- [Task]
Starting at the line with "LDA | 0.00 |", retype every line through the end of the listing exactly as written, and nothing before it.
* * *
Computed values

| Formula | Symmetry | Case | experimental value | Functional | Theoretical band gap [eV] |
|---|---|---|---|---|---|
| SiC | P-6m2 | -3% uniaxial deformation along [0001], cell otherwise fixed | unstrained SiC (6H, P63mc): band gap = 3.0 eV (300 K) | GW (G0W0 from r²SCAN) | 2.45 |
| CdMg4SSe4 | I-4m2 | - | - | HSEsol | 2.89 |
| ZnInAlS4 | I-4 | +1.5% biaxial strain in the (100) plane | - | DD-RSH-CAM | 3.85 |
| GaAl3As2Sb2 | P3m1 | - | - | LDA | 0.00 |
| MgZnPt2O6 | R3 | - | - | r²SCANh | 2.23 |
| AlPSe3 | C2/m | - | - | HSE06+D3(BJ) | 1.46 |
| In2Ga3Sb5 | I-4m2 | - | Ga0.6In0.4Sb (alloy, F-43m): band gap = 0.4 eV (polycrystal, 300 K, electrical and optical) | BEEF-vdW | 0.00 |
| RbHg2InSe4 | I222 | in the unit cell of CsHg2InSe4 | - | HSE06 | 2.49 |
* * *
- [Expected answer]
| GaAl3As2Sb2 | P3m1 | - | - | LDA | 0.00 |
| MgZnPt2O6 | R3 | - | - | r²SCANh | 2.23 |
| AlPSe3 | C2/m | - | - | HSE06+D3(BJ) | 1.46 |
| In2Ga3Sb5 | I-4m2 | - | Ga0.6In0.4Sb (alloy, F-43m): band gap = 0.4 eV (polycrystal, 300 K, electrical and optical) | BEEF-vdW | 0.00 |
| RbHg2InSe4 | I222 | in the unit cell of CsHg2InSe4 | - | HSE06 | 2.49 |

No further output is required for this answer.